▶ **WHAT THE EXERCISE ASKS**
Repeat each line of the listing exactly as written.

*** Opening of THE DATA ***

# Output of a DFT surrogate for materials that may not exist (not calculations)

Al₂Rb₃Te₉As₉ (Fdd2) / ML-r2SCAN+rVV10 and r2SCAN / highest LO frequency of the IR-active modes 346 1/cm
KRbSiTe3 (C2/m) / ML-r2SCAN and r2SCAN+rVV10 / highest LO frequency of the IR-active modes 399 1/cm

*** Close of THE DATA ***

▶ **SOLUTION TO THE EXERCISE**
# Output of a DFT surrogate for materials that may not exist (not calculations)

Al₂Rb₃Te₉As₉ (Fdd2) / ML-r2SCAN+rVV10 and r2SCAN / highest LO frequency of the IR-active modes 346 1/cm
KRbSiTe3 (C2/m) / ML-r2SCAN and r2SCAN+rVV10 / highest LO frequency of the IR-active modes 399 1/cm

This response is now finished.